# INSTRUCTIONS FOR THE TASK:
Please reproduce all of the lines below, word for word and in full.

Collected data entries
Output of a DFT surrogate.

- MoNiSiB glass (atomic ratio Mo:Ni:Si:B = 39:19:10:32): ML-DFT (r2SCAN) (remark: a learned potential made the glass) formation energy per atom (E_form) -0.1 eV per atom
- amorphous Zr36Al34Hf30 oxynitride with 6% N: ML-r2SCAN+rVV10 (remark: a learned potential made the glass) formation energy per atom (E_form) -3.4 eV per atom
- amorphous Zr60Al18Si11Te11 oxynitride with 45% N: ML-r2SCAN+rVV10 (remark: a learned potential made the glass) formation energy per atom (E_form) -2.4 eV per atom
- Mg₃Se₂ glass: ML-r2SCAN+rVV10 (remark: a learned potential made the glass) formation energy per atom (E_form) -1.1 eV per atom
- YWSiO glass (atomic ratio Y:W:Si:O = 62:20:10:8, ρ = 3.003 g/cm³): ML-r2SCAN+rVV10 (remark: a learned potential made the glass) formation energy per atom (E_form) -0.2 eV per atom
- amorphous Hf51Si22Zr19Al8 oxide: ML-r2SCAN+rVV10 (remark: a learned potential made the glass) formation energy per atom (E_form) -3.5 eV per atom
- Ga₂₂.₉Zn₈.₉In₇.₆Ba₃O₅₇.₆ glass: ML-r2SCAN+rVV10 (remark: a learned potential made the glass) formation energy per atom (E_form) -2.0 eV per atom
- amorphous Al48Ba24Mg19In9 oxynitride with 36% N: ML-r2SCAN+rVV10 (remark: a learned potential made the glass) formation energy per atom (E_form) -2.3 eV per atom
- Nb₁₇La₁₃.₄Zr₂.₃O₆₇.₃ glass: ML-r2SCAN+rVV10 (remark: a learned potential made the glass) formation energy per atom (E_form) -3.3 eV per atom
- amorphous W32B62Cu3Ta3: ML-DFT (r2SCAN) (remark: a learned potential made the glass) formation energy per atom (E_form) 0.0 eV per atom
- Hf₂₀.₃Ti₆.₁Zr₄.₇Al₂.₇O₆₆.₂ glass: ML-r2SCAN+rVV10 (remark: a learned potential made the glass) formation energy per atom (E_form) -3.6 eV per atom
- amorphous Ni64B13Ti16Zr7: ML-DFT (r2SCAN) (remark: a learned potential made the glass) formation energy per atom (E_form) -0.3 eV per atom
At the ML-HSE06 level, iron(II) iodide (C2/m) shows a high-frequency dielectric constant of 4.98.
Estimates, from a fitted model

# ML-estimated elastic constant C12 [GPa]; ML-estimated linear thermal expansion coefficient [10⁻⁶ K⁻¹]; ML-estimated Debye temperature [K]
ZrC0.637O0.273 is 108 7.8 602
AgGa3Se6Tl2 is 20.7 11.2 168
LiIn7 (R-3m) is 29.0 29.2 137
Cu7Ga3Mn3Zr2 is 89 14.4 332
NiSnLi is 50 19.2 297
Mn2.43Fe0.47Ca0.12Al1.188Lu0.792Si3O12 is 103 6.1 601
RbCsBr2 is 7.4 43.2 138
Fe0.76Ni0.24 is 122 10.5 400
La3SbF14 is 47.2 15.9 308
Zr2Ru2Se7 is 37.8 10.2 225
Pr0.92Bi1.08Ru2O6.94 is 127 8.4 397
Ag0.7Ge0.3 is 73 21.6 216
NiNaI2Cl is 15.8 28.0 148
LiRbCl2 is 11.7 39.6 223
CoK2Br4 is 10.3 31.9 151
Fe0.03Ni0.97 is 151 12.8 467
Fe0.94O0.92F0.08 is 127 13.0 468
Sc0.6Er0.4 is 35.8 10.4 242
FeCoMn is 128 12.1 445
BaNaF3 is 31.0 27.8 352
AuWCl is 69 15.7 179
Ni3Ba4F14 is 41.2 18.3 330
Sn3Dy5Li is 38.9 13.4 232
Cr2HfO8 is 47.5 7.6 348
trigonal GaVO4 (P3_121, trigonal) is 27.4 8.6 357
Sr0.6Mg0.4Cl2 is 21.2 24.2 248
Sn0.3In0.7 is 36.8 23.1 132
Ga3In is 33.3 22.9 193
K2Mg3Se3O13 is 35.8 18.4 386
SrGeWS6 is 29.9 12.3 228
Nb0.77Mo0.23 is 140 7.1 297
AlFe4SiB2 is 124 10.7 620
Properties predicted by machine learning for possibly hypothetical materials

| Crystal | Space group | Method | Energy of formation including the spin-orbit interaction [eV/atom] |
|---|---|---|---|
| Ta3Sb3Mo8Se8 | P4_2/mmc | ML-r2SCAN | -0.51 |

Approximate values from a learned model (not first-principles results)

compound  space group  functional  E_f [eV per atom]
Sr4MnTiO8  Cmmm  ML-r²SCAN+U  -3.09
Ca2WO4S  Pna21  ML-r2SCAN  -2.69
LaO(NO3)  Cm  ML-r²SCAN+rVV10  -1.80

# THE COMPLETED TASK:
Output of a DFT surrogate.

- MoNiSiB glass (atomic ratio Mo:Ni:Si:B = 39:19:10:32): ML-DFT (r2SCAN) (remark: a learned potential made the glass) formation energy per atom (E_form) -0.1 eV per atom
- amorphous Zr36Al34Hf30 oxynitride with 6% N: ML-r2SCAN+rVV10 (remark: a learned potential made the glass) formation energy per atom (E_form) -3.4 eV per atom
- amorphous Zr60Al18Si11Te11 oxynitride with 45% N: ML-r2SCAN+rVV10 (remark: a learned potential made the glass) formation energy per atom (E_form) -2.4 eV per atom
- Mg₃Se₂ glass: ML-r2SCAN+rVV10 (remark: a learned potential made the glass) formation energy per atom (E_form) -1.1 eV per atom
- YWSiO glass (atomic ratio Y:W:Si:O = 62:20:10:8, ρ = 3.003 g/cm³): ML-r2SCAN+rVV10 (remark: a learned potential made the glass) formation energy per atom (E_form) -0.2 eV per atom
- amorphous Hf51Si22Zr19Al8 oxide: ML-r2SCAN+rVV10 (remark: a learned potential made the glass) formation energy per atom (E_form) -3.5 eV per atom
- Ga₂₂.₉Zn₈.₉In₇.₆Ba₃O₅₇.₆ glass: ML-r2SCAN+rVV10 (remark: a learned potential made the glass) formation energy per atom (E_form) -2.0 eV per atom
- amorphous Al48Ba24Mg19In9 oxynitride with 36% N: ML-r2SCAN+rVV10 (remark: a learned potential made the glass) formation energy per atom (E_form) -2.3 eV per atom
- Nb₁₇La₁₃.₄Zr₂.₃O₆₇.₃ glass: ML-r2SCAN+rVV10 (remark: a learned potential made the glass) formation energy per atom (E_form) -3.3 eV per atom
- amorphous W32B62Cu3Ta3: ML-DFT (r2SCAN) (remark: a learned potential made the glass) formation energy per atom (E_form) 0.0 eV per atom
- Hf₂₀.₃Ti₆.₁Zr₄.₇Al₂.₇O₆₆.₂ glass: ML-r2SCAN+rVV10 (remark: a learned potential made the glass) formation energy per atom (E_form) -3.6 eV per atom
- amorphous Ni64B13Ti16Zr7: ML-DFT (r2SCAN) (remark: a learned potential made the glass) formation energy per atom (E_form) -0.3 eV per atom
At the ML-HSE06 level, iron(II) iodide (C2/m) shows a high-frequency dielectric constant of 4.98.
Estimates, from a fitted model

# ML-estimated elastic constant C12 [GPa]; ML-estimated linear thermal expansion coefficient [10⁻⁶ K⁻¹]; ML-estimated Debye temperature [K]
ZrC0.637O0.273 is 108 7.8 602
AgGa3Se6Tl2 is 20.7 11.2 168
LiIn7 (R-3m) is 29.0 29.2 137
Cu7Ga3Mn3Zr2 is 89 14.4 332
NiSnLi is 50 19.2 297
Mn2.43Fe0.47Ca0.12Al1.188Lu0.792Si3O12 is 103 6.1 601
RbCsBr2 is 7.4 43.2 138
Fe0.76Ni0.24 is 122 10.5 400
La3SbF14 is 47.2 15.9 308
Zr2Ru2Se7 is 37.8 10.2 225
Pr0.92Bi1.08Ru2O6.94 is 127 8.4 397
Ag0.7Ge0.3 is 73 21.6 216
NiNaI2Cl is 15.8 28.0 148
LiRbCl2 is 11.7 39.6 223
CoK2Br4 is 10.3 31.9 151
Fe0.03Ni0.97 is 151 12.8 467
Fe0.94O0.92F0.08 is 127 13.0 468
Sc0.6Er0.4 is 35.8 10.4 242
FeCoMn is 128 12.1 445
BaNaF3 is 31.0 27.8 352
AuWCl is 69 15.7 179
Ni3Ba4F14 is 41.2 18.3 330
Sn3Dy5Li is 38.9 13.4 232
Cr2HfO8 is 47.5 7.6 348
trigonal GaVO4 (P3_121, trigonal) is 27.4 8.6 357
Sr0.6Mg0.4Cl2 is 21.2 24.2 248
Sn0.3In0.7 is 36.8 23.1 132
Ga3In is 33.3 22.9 193
K2Mg3Se3O13 is 35.8 18.4 386
SrGeWS6 is 29.9 12.3 228
Nb0.77Mo0.23 is 140 7.1 297
AlFe4SiB2 is 124 10.7 620
Properties predicted by machine learning for possibly hypothetical materials

| Crystal | Space group | Method | Energy of formation including the spin-orbit interaction [eV/atom] |
|---|---|---|---|
| Ta3Sb3Mo8Se8 | P4_2/mmc | ML-r2SCAN | -0.51 |

Approximate values from a learned model (not first-principles results)

compound  space group  functional  E_f [eV per atom]
Sr4MnTiO8  Cmmm  ML-r²SCAN+U  -3.09
Ca2WO4S  Pna21  ML-r2SCAN  -2.69
LaO(NO3)  Cm  ML-r²SCAN+rVV10  -1.80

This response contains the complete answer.